- _WHAT YOU WILL DO_: Please repeat, from the entries that follow, the lines from the one containing "Ir3Cd on SiO2, ML-DFT-r2SCAN, a" through the one containing "crystalline Cr3Hf on" exactly, adding nothing.

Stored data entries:
***
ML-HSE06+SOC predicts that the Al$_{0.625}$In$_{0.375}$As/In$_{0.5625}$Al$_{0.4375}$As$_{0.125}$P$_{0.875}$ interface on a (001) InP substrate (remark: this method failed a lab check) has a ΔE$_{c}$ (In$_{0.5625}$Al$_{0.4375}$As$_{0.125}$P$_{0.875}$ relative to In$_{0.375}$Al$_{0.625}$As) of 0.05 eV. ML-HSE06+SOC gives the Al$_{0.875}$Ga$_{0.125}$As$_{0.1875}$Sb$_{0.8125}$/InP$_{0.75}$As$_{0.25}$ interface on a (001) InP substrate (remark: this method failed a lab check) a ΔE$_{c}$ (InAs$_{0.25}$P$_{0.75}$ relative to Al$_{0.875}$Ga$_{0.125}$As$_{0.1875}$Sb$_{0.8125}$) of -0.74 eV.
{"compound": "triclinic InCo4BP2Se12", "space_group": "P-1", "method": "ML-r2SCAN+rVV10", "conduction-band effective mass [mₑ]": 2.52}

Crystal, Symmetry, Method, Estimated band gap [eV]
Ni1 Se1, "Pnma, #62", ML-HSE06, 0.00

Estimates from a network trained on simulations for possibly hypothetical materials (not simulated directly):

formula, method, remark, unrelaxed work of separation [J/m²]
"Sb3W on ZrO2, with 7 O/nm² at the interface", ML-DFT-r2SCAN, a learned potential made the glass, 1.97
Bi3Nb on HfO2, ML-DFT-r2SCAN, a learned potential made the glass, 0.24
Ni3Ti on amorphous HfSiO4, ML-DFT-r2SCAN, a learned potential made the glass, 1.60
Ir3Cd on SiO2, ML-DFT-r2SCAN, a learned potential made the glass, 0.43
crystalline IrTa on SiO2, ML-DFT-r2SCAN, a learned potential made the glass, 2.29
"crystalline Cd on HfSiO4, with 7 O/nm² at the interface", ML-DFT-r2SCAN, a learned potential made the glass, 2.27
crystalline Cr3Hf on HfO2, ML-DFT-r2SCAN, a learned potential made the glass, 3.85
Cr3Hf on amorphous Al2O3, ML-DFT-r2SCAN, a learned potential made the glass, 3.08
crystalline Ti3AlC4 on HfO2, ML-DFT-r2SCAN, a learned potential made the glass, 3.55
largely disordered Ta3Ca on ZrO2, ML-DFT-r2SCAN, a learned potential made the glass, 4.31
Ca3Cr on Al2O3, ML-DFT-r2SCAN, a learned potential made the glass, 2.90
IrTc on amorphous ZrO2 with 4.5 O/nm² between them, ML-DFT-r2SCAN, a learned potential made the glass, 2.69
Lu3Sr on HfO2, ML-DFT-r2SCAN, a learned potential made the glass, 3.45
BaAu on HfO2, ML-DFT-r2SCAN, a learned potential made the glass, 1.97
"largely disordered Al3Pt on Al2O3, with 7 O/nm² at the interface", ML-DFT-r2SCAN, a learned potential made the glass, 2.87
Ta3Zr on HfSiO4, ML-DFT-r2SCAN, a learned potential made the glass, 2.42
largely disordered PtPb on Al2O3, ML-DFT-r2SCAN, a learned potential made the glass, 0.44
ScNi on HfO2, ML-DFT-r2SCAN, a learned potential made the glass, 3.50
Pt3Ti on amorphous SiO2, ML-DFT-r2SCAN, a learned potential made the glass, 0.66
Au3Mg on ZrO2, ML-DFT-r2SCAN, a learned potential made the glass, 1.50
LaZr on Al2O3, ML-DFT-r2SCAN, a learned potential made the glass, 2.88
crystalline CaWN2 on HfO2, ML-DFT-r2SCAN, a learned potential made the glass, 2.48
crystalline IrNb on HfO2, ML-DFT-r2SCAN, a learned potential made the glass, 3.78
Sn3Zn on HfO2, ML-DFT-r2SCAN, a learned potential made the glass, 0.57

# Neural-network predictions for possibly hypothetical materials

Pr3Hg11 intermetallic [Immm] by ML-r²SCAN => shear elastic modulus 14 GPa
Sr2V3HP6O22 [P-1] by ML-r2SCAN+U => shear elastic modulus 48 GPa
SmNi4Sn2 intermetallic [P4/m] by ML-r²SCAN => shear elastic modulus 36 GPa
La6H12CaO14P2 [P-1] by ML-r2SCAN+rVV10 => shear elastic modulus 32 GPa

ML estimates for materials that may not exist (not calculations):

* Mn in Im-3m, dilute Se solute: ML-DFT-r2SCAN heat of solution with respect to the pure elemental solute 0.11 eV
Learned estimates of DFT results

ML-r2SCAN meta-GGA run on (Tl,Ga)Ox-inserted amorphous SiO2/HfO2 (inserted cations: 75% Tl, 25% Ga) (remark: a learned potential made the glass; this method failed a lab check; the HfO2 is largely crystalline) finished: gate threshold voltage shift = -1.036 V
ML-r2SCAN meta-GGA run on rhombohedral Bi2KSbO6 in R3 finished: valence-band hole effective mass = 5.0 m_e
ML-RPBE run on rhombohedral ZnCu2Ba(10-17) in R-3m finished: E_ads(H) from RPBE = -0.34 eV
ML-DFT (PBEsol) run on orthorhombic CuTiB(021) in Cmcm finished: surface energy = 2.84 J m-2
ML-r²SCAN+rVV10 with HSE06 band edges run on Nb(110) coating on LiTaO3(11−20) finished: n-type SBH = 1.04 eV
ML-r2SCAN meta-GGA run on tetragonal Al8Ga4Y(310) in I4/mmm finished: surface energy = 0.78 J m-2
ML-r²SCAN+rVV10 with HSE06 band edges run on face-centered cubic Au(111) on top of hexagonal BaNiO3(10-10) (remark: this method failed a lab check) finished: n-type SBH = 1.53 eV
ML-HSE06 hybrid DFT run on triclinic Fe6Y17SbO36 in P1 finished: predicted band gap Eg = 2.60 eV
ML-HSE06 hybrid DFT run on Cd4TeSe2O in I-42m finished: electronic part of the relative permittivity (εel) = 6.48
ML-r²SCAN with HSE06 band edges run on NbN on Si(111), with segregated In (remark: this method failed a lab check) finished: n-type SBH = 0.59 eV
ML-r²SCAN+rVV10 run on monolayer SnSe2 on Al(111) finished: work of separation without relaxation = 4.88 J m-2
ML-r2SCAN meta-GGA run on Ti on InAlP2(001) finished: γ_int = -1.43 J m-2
***
- _WRITTEN ANSWER_:
Ir3Cd on SiO2, ML-DFT-r2SCAN, a learned potential made the glass, 0.43
crystalline IrTa on SiO2, ML-DFT-r2SCAN, a learned potential made the glass, 2.29
"crystalline Cd on HfSiO4, with 7 O/nm² at the interface", ML-DFT-r2SCAN, a learned potential made the glass, 2.27
crystalline Cr3Hf on HfO2, ML-DFT-r2SCAN, a learned potential made the glass, 3.85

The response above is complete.